Problem requirements
Reproduce only the lines of the material below that start at the line containing "BaCuSi2 (space group" and stop at the line containing "AuNPtSr2 (space group". Keep both end lines.

Data extracts
....................

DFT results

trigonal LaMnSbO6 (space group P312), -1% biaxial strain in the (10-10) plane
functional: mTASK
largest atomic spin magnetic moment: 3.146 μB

....................

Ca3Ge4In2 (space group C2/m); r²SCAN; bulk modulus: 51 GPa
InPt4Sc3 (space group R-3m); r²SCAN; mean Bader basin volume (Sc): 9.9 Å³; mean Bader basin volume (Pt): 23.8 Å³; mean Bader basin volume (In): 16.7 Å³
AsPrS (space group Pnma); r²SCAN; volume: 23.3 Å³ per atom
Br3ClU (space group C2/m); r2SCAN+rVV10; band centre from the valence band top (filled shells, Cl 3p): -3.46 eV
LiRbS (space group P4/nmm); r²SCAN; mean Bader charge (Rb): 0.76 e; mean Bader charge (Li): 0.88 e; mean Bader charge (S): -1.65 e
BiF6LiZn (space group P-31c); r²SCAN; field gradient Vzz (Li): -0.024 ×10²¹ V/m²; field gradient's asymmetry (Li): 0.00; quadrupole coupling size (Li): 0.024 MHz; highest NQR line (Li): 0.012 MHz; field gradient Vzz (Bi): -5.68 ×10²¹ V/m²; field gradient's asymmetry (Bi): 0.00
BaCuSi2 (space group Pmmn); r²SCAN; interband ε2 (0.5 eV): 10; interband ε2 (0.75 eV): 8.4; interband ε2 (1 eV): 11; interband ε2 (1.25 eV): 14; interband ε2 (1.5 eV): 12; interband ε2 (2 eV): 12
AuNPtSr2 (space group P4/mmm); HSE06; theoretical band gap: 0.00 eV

....................

Written solution
BaCuSi2 (space group Pmmn); r²SCAN; interband ε2 (0.5 eV): 10; interband ε2 (0.75 eV): 8.4; interband ε2 (1 eV): 11; interband ε2 (1.25 eV): 14; interband ε2 (1.5 eV): 12; interband ε2 (2 eV): 12
AuNPtSr2 (space group P4/mmm); HSE06; theoretical band gap: 0.00 eV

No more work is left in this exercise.